(WHAT YOU ARE ASKED TO DO) State the number of lines in the records that contain "states", with no other words.
|---|
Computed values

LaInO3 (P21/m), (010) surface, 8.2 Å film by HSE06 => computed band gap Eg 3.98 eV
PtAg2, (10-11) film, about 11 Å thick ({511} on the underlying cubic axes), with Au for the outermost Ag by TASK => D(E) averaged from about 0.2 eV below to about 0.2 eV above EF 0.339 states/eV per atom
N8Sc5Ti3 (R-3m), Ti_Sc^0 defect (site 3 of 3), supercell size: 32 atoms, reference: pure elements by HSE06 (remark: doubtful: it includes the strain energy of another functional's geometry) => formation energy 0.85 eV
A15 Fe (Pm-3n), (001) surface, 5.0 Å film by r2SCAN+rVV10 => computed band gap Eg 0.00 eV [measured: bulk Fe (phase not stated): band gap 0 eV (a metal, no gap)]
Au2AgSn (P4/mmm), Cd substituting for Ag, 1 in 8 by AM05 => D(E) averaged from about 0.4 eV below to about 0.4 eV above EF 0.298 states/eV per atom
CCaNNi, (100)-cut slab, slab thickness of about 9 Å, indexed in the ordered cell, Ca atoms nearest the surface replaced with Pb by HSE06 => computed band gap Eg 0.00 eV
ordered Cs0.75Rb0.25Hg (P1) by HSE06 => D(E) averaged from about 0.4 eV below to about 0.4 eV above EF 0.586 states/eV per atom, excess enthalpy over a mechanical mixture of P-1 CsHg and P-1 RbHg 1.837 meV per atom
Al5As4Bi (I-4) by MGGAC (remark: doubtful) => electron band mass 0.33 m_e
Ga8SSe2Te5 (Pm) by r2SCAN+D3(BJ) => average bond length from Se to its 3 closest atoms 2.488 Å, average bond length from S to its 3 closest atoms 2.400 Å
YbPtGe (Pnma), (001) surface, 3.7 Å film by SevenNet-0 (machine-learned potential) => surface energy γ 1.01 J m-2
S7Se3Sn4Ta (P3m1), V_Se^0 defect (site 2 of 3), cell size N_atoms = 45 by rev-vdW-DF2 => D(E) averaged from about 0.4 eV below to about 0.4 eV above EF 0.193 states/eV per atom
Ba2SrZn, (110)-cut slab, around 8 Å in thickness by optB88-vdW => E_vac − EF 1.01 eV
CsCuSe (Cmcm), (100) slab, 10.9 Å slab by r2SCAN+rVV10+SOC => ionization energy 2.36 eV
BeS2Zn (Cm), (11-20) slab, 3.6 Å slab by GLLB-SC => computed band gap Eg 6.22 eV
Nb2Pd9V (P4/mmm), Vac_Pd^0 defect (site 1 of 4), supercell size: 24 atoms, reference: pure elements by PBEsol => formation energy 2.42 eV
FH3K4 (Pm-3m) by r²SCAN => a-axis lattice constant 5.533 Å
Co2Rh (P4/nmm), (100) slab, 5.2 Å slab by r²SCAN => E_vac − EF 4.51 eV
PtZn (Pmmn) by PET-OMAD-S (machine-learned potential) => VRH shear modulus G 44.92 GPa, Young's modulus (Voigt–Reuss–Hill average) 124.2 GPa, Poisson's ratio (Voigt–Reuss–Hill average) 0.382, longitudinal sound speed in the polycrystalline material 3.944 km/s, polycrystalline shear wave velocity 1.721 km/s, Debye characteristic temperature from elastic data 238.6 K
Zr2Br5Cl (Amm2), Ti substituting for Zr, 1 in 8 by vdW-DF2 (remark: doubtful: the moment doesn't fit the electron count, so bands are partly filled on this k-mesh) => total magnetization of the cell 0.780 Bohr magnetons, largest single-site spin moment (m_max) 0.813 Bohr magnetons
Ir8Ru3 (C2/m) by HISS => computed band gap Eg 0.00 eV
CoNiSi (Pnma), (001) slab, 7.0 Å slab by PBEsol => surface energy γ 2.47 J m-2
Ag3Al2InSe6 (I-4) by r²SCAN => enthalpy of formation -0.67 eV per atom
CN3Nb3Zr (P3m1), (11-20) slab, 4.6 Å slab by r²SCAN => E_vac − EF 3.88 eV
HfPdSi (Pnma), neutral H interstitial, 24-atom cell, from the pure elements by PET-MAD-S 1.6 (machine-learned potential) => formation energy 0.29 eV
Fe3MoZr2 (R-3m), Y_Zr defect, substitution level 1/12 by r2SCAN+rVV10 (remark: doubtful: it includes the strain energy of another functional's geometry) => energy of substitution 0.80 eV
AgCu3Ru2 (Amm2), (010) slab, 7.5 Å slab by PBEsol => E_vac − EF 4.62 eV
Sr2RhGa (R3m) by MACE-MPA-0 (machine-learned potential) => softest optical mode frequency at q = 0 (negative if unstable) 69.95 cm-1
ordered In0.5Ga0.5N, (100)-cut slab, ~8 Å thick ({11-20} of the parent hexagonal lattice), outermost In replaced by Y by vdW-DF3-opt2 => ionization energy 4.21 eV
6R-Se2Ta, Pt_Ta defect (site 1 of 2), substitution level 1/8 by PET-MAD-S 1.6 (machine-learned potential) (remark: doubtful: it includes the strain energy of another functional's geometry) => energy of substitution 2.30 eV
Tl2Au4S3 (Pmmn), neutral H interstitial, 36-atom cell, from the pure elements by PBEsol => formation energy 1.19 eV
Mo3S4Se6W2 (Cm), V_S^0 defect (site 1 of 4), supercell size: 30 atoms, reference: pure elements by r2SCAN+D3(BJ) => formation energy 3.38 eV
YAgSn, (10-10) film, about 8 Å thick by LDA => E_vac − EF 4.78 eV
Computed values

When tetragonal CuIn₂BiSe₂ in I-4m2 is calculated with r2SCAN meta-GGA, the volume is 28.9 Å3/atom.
|---|
(ANSWER FOR THE TASK) 4